Beneath this line are the data; copy exactly the part of them that opens with the line containing "vacuum 5.26 eV |" and closes with the line containing "interface -0.40 eV |", and only that part.

Excerpted data:
____

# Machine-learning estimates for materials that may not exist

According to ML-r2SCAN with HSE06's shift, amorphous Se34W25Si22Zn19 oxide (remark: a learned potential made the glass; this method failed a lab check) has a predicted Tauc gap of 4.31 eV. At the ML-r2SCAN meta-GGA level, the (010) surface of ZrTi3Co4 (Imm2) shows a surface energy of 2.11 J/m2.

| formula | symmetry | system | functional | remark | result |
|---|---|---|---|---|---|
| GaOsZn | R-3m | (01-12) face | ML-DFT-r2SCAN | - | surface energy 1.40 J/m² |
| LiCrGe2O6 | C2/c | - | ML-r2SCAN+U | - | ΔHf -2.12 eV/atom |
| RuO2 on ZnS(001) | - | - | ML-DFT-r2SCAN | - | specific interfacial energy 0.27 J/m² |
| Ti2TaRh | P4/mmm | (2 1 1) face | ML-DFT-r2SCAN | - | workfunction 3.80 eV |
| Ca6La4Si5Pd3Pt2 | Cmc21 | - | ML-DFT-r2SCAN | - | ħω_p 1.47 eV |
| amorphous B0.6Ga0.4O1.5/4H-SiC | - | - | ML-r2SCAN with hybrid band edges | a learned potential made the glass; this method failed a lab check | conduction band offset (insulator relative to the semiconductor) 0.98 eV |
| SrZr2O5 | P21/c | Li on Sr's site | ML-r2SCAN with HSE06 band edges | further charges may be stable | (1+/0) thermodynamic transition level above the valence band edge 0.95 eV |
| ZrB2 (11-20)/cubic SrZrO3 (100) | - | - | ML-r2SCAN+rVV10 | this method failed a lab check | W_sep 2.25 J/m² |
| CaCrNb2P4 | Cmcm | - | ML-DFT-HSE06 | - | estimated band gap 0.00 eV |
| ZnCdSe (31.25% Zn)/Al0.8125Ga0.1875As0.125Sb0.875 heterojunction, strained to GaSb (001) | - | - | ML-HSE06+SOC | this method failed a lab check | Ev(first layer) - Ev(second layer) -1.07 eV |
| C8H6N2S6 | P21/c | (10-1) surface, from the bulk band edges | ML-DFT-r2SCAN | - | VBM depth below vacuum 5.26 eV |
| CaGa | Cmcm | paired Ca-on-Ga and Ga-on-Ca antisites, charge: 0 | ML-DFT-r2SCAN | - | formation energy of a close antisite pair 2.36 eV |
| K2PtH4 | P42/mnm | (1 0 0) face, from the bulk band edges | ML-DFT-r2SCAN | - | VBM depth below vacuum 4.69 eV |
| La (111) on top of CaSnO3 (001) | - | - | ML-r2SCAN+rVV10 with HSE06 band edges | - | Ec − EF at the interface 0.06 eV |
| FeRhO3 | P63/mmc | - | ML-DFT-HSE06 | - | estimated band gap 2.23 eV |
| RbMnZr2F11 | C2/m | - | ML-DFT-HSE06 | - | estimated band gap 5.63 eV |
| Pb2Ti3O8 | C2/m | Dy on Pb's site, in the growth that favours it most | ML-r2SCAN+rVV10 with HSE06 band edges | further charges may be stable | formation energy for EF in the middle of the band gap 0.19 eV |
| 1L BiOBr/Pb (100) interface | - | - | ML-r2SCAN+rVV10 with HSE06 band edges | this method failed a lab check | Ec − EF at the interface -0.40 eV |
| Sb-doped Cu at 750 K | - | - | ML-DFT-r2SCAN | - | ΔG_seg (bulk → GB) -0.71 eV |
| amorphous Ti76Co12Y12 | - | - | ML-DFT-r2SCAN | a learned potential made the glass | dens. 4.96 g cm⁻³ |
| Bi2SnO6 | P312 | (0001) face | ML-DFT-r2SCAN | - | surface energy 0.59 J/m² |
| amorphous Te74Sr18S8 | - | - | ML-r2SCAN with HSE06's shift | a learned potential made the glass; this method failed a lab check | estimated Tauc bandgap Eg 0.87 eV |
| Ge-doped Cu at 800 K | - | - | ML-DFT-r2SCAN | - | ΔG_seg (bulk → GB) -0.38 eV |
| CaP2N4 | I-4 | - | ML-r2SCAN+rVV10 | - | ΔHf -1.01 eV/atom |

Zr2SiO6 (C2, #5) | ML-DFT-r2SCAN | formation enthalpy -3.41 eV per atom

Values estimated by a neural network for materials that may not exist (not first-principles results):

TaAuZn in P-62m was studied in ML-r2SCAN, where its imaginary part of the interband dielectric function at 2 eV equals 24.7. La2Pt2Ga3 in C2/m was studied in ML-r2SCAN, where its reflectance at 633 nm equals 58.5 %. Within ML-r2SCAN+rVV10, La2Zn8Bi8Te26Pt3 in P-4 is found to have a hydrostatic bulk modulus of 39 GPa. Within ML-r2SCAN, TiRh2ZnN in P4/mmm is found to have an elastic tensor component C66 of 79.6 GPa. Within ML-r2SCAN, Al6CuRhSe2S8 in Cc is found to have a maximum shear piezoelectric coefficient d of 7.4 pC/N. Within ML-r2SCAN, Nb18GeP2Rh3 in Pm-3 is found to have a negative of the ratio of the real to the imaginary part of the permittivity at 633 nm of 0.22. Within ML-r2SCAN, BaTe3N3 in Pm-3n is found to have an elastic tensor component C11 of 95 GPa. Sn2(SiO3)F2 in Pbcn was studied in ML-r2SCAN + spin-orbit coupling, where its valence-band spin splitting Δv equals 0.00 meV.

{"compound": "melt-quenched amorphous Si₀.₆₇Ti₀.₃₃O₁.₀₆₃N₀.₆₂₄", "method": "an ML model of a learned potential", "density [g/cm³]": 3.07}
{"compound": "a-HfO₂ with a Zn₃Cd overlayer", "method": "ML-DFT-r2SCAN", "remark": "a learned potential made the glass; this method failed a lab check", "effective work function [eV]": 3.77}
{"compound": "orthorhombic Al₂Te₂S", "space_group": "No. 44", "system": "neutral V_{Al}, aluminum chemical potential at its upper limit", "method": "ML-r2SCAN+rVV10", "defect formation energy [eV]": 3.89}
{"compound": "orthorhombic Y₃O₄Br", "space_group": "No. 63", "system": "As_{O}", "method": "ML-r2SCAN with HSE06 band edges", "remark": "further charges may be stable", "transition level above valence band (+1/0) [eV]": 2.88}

____

Output of the exercise:
| C8H6N2S6 | P21/c | (10-1) surface, from the bulk band edges | ML-DFT-r2SCAN | - | VBM depth below vacuum 5.26 eV |
| CaGa | Cmcm | paired Ca-on-Ga and Ga-on-Ca antisites, charge: 0 | ML-DFT-r2SCAN | - | formation energy of a close antisite pair 2.36 eV |
| K2PtH4 | P42/mnm | (1 0 0) face, from the bulk band edges | ML-DFT-r2SCAN | - | VBM depth below vacuum 4.69 eV |
| La (111) on top of CaSnO3 (001) | - | - | ML-r2SCAN+rVV10 with HSE06 band edges | - | Ec − EF at the interface 0.06 eV |
| FeRhO3 | P63/mmc | - | ML-DFT-HSE06 | - | estimated band gap 2.23 eV |
| RbMnZr2F11 | C2/m | - | ML-DFT-HSE06 | - | estimated band gap 5.63 eV |
| Pb2Ti3O8 | C2/m | Dy on Pb's site, in the growth that favours it most | ML-r2SCAN+rVV10 with HSE06 band edges | further charges may be stable | formation energy for EF in the middle of the band gap 0.19 eV |
| 1L BiOBr/Pb (100) interface | - | - | ML-r2SCAN+rVV10 with HSE06 band edges | this method failed a lab check | Ec − EF at the interface -0.40 eV |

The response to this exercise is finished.